• _Exercise aim_
A stretch of the entries below is to be set down exactly, running from the line with "IP: 9.35 eV" through the line with "IP: 4.47 eV", both included, and no other line.

• _Given entries_
▼

Properties predicted by machine learning for materials that may not exist:

## (10-10)-oriented Au2Ga6Cd9La5 surface (P6_3/mmc)
ML-r²SCAN results
electron work function: 3.46 eV

## (011)-oriented Sc4C2Sb surface (Cmcm)
ML-r²SCAN results
electron work function: 3.23 eV

## AgBiSn2Se4 (P2/m), (20-1) surface
ML-r²SCAN+rVV10 results
electron work function: 4.28 eV

## Ta6Al7 (R-3m), (01-12) surface
ML-r²SCAN results
electron work function: 4.23 eV

## (01-12)-oriented BiNi12Cd3Zn3 surface (P3m1)
ML-r²SCAN results
electron work function: 4.41 eV

## (113)-oriented AlCoPt2 surface (P4/mmm)
ML-r²SCAN results
electron work function: 4.76 eV

## (100)-oriented Pd2YSi surface (Pnma)
ML-r²SCAN results
electron work function: 2.81 eV

## Mg3WP4 (P1), (001) surface
ML-PBEsol results
electron work function: 4.37 eV

## (100)-oriented Ga11Mg2Y6 surface (Cmmm)
ML-r²SCAN results
electron work function: 3.83 eV

## (11-24)-oriented TlAuLa surface (P6_3/mmc)
ML-r²SCAN results
electron work function: 3.30 eV

## (131)-oriented MoNb3Hf2C6 surface (C2/m)
ML-r²SCAN results
electron work function: 3.55 eV

## Ta8Sb3Se2S3 (Pmn21), (120) surface
ML-r²SCAN results
electron work function: 4.21 eV

## (001)-oriented SnW5B2 surface (I4/mcm)
ML-r²SCAN results
electron work function: 4.46 eV

## Ni4Zn5 (I4/mmm), (110) surface
ML-r²SCAN results
electron work function: 4.58 eV

## (321)-oriented Ir7Mg4As6 surface (Im-3m)
ML-PBEsol results
electron work function: 4.29 eV

## (10-1)-oriented Cu4TiAs2P2 surface (P2/m)
ML-r²SCAN+rVV10 results
electron work function: 4.95 eV

## (111)-oriented RhSi2 surface (Fm-3m)
ML-r²SCAN+rVV10 results
electron work function: 5.06 eV

## KLaGaC6 (P-3m1), (01-16) surface
ML-r²SCAN+rVV10 results
electron work function: 2.62 eV

## (112)-oriented Pd5GeSb surface (P4/mmm)
ML-r²SCAN results
electron work function: 4.77 eV

## Ca2Ag4In5 (Immm), (123) surface
ML-r²SCAN results
electron work function: 3.89 eV

## (210)-oriented Co2MnTa surface (Fm-3m)
ML-r²SCAN results
electron work function: 4.13 eV

## Sc2Ga (P63/mmc), (10-12) surface
ML-r²SCAN results
electron work function: 3.55 eV

## ScMoGaGe3 (C2), (110) surface
ML-r²SCAN results
electron work function: 4.32 eV

## (11-20)-oriented Ti5As3N surface (P6_3/mcm)
ML-r²SCAN results
electron work function: 4.28 eV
# Predictions of a model fitted to DFT for known or invented materials (not simulated directly)

AgOs (space group P63/mmc), (20-21) surface; ML-LDA; specific surface energy: 1.83 J/m^2
ScSbTe3 (space group R3m), (01-18) surface; ML-r2SCAN+D4; specific surface energy: 0.43 J/m^2
CeNb2Si2C(103) surface (space group P4/mmm); ML-r²SCAN; specific surface energy: 1.85 J/m^2
Ca3In2Si4 (space group C2/m), (20-1) surface; ML-r²SCAN; specific surface energy: 0.66 J/m^2
Ac3Cu4Si4(130) surface (space group Immm); ML-r²SCAN; specific surface energy: 1.08 J/m^2
Ti6Al4Zn3Rh2Au3(11-22) surface (space group P63/mcm); ML-PBEsol; specific surface energy: 1.88 J/m^2
Tl6Se3S (space group C2/m), (310) surface; ML-r2SCAN+rVV10; specific surface energy: 0.29 J/m^2
Dy3Rh4Ge13(111) surface (space group Pm-3n); ML-r²SCAN; specific surface energy: 1.05 J/m^2
cesium tetrafluoromanganate(II) (space group I4/mmm), (110) face; ML-r2SCAN+U; specific surface energy: 0.28 J/m^2
NaHf2N3(112) surface (space group I4/mmm); ML-PBEsol; specific surface energy: 1.70 J/m^2
Sr3As2O8(10-11) surface (space group R-3m); ML-r²SCAN; specific surface energy: 0.77 J/m^2
Cu5Hg9TiS20 (space group Cm), (110) surface; ML-r²SCAN; specific surface energy: 0.24 J/m^2
AuSn2 (space group Pbca), (101) surface; ML-r2SCAN+rVV10; specific surface energy: 0.72 J/m^2
AuSb2S2(100) surface (space group P4/m); ML-r2SCAN+rVV10; specific surface energy: 0.26 J/m^2
Sr3Sb6Te6IrPd4(01-12) surface (space group R-3); ML-r2SCAN+rVV10; specific surface energy: 0.69 J/m^2
Li4Ca3Ge2N6(113) surface (space group P-4); ML-r2SCAN+rVV10; specific surface energy: 1.39 J/m^2
Bi3Sb(0001) surface (space group R3m); ML-r2SCAN+rVV10; specific surface energy: 0.32 J/m^2
ScSbO4(310) surface (space group P21212); ML-r2SCAN+rVV10; specific surface energy: 1.66 J/m^2
CuPt(0001) surface (space group R-3m); ML-r²SCAN; specific surface energy: 1.39 J/m^2
Ra3SrO4 (space group R-3m), (01-18) surface; ML-r²SCAN; specific surface energy: 0.38 J/m^2
Sn5Ge4(001) surface (space group C2/m); ML-r²SCAN; specific surface energy: 0.73 J/m^2
MgV3O8 (space group P21/m), (10-2) surface; ML-r2SCAN+U; specific surface energy: 0.59 J/m^2
Y6Mg3Zn(111) surface (space group Cm); ML-r²SCAN; specific surface energy: 1.04 J/m^2
Fe2SbSe3 (space group Pm), (111) surface; ML-r²SCAN; specific surface energy: 0.43 J/m^2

Compound, Space group, Theory, Width of the hyperbolic region [eV]
Dy2PtZn2, Cmcm, ML-DFT (r2SCAN), 0.000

## C6FrSe2 (space group P-62m)
ML-r²SCAN results
shear modulus: 31.7 GPa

Output of a DFT surrogate for real and hypothetical materials (not first-principles results).

## Mg₁₄TiVO₁₆ (magnesium titanium vanadium oxide) [Pmmm], (1 1 2)-oriented surface, from the bulk band edges
ML-HSE06 results
IP: 2.81 eV

## BaAg₂Te₂ (barium silver telluride) [Pnma], (1 0 0)-oriented surface, from the bulk band edges
ML-r2SCAN+rVV10 results
IP: 3.82 eV

## SrCrF₆ (strontium chromium fluoride) [Fm3̄m], (3 1 1)-oriented surface, from the bulk band edges
ML-HSE06 results
IP: 9.35 eV

## Cd₂S₃O₈ [Pca2₁], (0 1 0)-oriented surface, from the bulk band edges
ML-HSE06 results
IP: 8.27 eV

## BiNbO4 [P3], (01-11) surface, from the bulk band edges
ML-HSE06 results
IP: 7.76 eV

## Rb2NiO2 [I4/mmm], (001) surface, from the bulk band edges
ML-r2SCAN+U results
IP: 3.62 eV

## Nd3BiO7 [P-1], (102) surface, from the bulk band edges
ML-HSE06 results
remark: 4f levels left out
IP: 6.94 eV

## Sr2Mn3O3S2 [Pbam], (110) surface, from the bulk band edges
ML-r2SCAN results
IP: 3.97 eV

## SrGe₆N₈ [Imm2], (1 1 0)-oriented surface, from the bulk band edges
ML-r2SCAN results
IP: 5.23 eV

## Ta8TiNi4O19 [P42/mbc], (100) surface, from the bulk band edges
ML-HSE06 results
IP: 4.47 eV

## Ga₃LuSe₃O₃ [P1], (1 0 0)-oriented surface, from the bulk band edges
ML-HSE06 results
IP: 6.67 eV

## Ba₇Rh₄S₁₃ (barium rhodium sulfide) [C2/c], (1 0 0)-oriented surface, from the bulk band edges
ML-HSE06 results
IP: 4.12 eV

## TiBaGeO₅ [C2/c], (1 0 0)-oriented surface, from the bulk band edges
ML-HSE06 results
IP: 7.27 eV

## CsFe(CO3)2 [R-3], (11-20) surface, from the bulk band edges
ML-HSE06 results
IP: 7.89 eV

## CsO3 [P21/c], (001) surface, from the bulk band edges
ML-r2SCAN results
IP: 4.88 eV

## BiBS3F9 [P-1], (10-2) surface, from the bulk band edges
ML-r2SCAN+rVV10 results
IP: 7.64 eV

▲

• _Answer to this exercise_
IP: 9.35 eV

## Cd₂S₃O₈ [Pca2₁], (0 1 0)-oriented surface, from the bulk band edges
ML-HSE06 results
IP: 8.27 eV

## BiNbO4 [P3], (01-11) surface, from the bulk band edges
ML-HSE06 results
IP: 7.76 eV

## Rb2NiO2 [I4/mmm], (001) surface, from the bulk band edges
ML-r2SCAN+U results
IP: 3.62 eV

## Nd3BiO7 [P-1], (102) surface, from the bulk band edges
ML-HSE06 results
remark: 4f levels left out
IP: 6.94 eV

## Sr2Mn3O3S2 [Pbam], (110) surface, from the bulk band edges
ML-r2SCAN results
IP: 3.97 eV

## SrGe₆N₈ [Imm2], (1 1 0)-oriented surface, from the bulk band edges
ML-r2SCAN results
IP: 5.23 eV

## Ta8TiNi4O19 [P42/mbc], (100) surface, from the bulk band edges
ML-HSE06 results
IP: 4.47 eV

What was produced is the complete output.